Exercise aim: Exactly the lines from the one containing "Ce2Os3Si & R-3m" through the end of the data below are to be reproduced, and nothing besides them.
++++++++++++++++++++
DFT results

crystal & space group & case & theory & remark & surface energy per unit area [J/m²] \\
\hline
CaTa₈C₈(010) surface & Cmmm & - & r²SCAN & - & 0.57 \\
Be4PoTe3 & P-43m & (110) surface & r²SCAN+rVV10 & - & 0.55 \\
ZnGa₄As₄S(11-23) surface & R3m & - & r²SCAN & may be polar & 0.84 \\
wurtzite manganous oxide(21-30) surface & - & - & r²SCAN+U & - & 1.12 \\
Ag₂GaO₄(101) surface & I4₁/amd & - & r²SCAN & - & 0.57 \\
Y4RhSe3 & Cmmm & (010) surface & r²SCAN & - & 0.69 \\
As₂SeS₂(100) surface & C2/m & - & r²SCAN+rVV10 & - & 0.19 \\
RbWO3 & Pm-3m & (211) surface & PBEsol & - & 0.92 \\
Li₂MgO₂(0001) surface & P-3m1 & - & r²SCAN & - & 0.55 \\
cubic HfO2 & Fm-3m & (331) surface & r²SCAN & - & 1.29 \\
ordered InAs₀.₂₅P₀.₇₅(331) surface & P-43m & - & r²SCAN+rVV10 & may be polar & 0.98 \\
HfTa₂C₃(111) surface & P4/nmm & - & r²SCAN & - & 2.01 \\
Ti₃Ir₂AlO(311) surface & Fd-3m & - & PBEsol & - & 2.51 \\
Ag₂BiBr₂F₃(001) surface & P-1 & - & r²SCAN & - & 0.11 \\
K2Hf3Pd9As3P4 & P-6 & (41-50) surface & r²SCAN+rVV10 & perhaps lowered by a distortion & 1.18 \\
LaFe3Pt2 & P6/mmm & (21-31) surface & r²SCAN & - & 1.52 \\
ordered ZnIn₀.₅Al₀.₅AsS(11-1) surface & P2₁ & - & r²SCAN & - & 0.59 \\
Ce2Os3Si & R-3m & (0001) surface, another cut & r²SCAN & - & 1.61 \\
TiVB3 & Cmcm & (111) surface & PBEsol & - & 3.65 \\
Zr3Ru2OsB3 & Pmma & (201) surface & r²SCAN & - & 2.90 \\
MnAl₂Si(21-30) surface & P6₃/mmc & - & r²SCAN & - & 1.48 \\
Ag₃CdAl₂(10-11) surface & P-6m2 & - & r²SCAN & - & 0.86 \\
Nb3B4 & Immm & (001) surface & r²SCAN & - & 3.22 \\
SrLaScSiO₆(02-21) surface & R3 & - & r²SCAN & - & 1.20 \\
++++++++++++++++++++
Response area:
Ce2Os3Si & R-3m & (0001) surface, another cut & r²SCAN & - & 1.61 \\
TiVB3 & Cmcm & (111) surface & PBEsol & - & 3.65 \\
Zr3Ru2OsB3 & Pmma & (201) surface & r²SCAN & - & 2.90 \\
MnAl₂Si(21-30) surface & P6₃/mmc & - & r²SCAN & - & 1.48 \\
Ag₃CdAl₂(10-11) surface & P-6m2 & - & r²SCAN & - & 0.86 \\
Nb3B4 & Immm & (001) surface & r²SCAN & - & 3.22 \\
SrLaScSiO₆(02-21) surface & R3 & - & r²SCAN & - & 1.20 \\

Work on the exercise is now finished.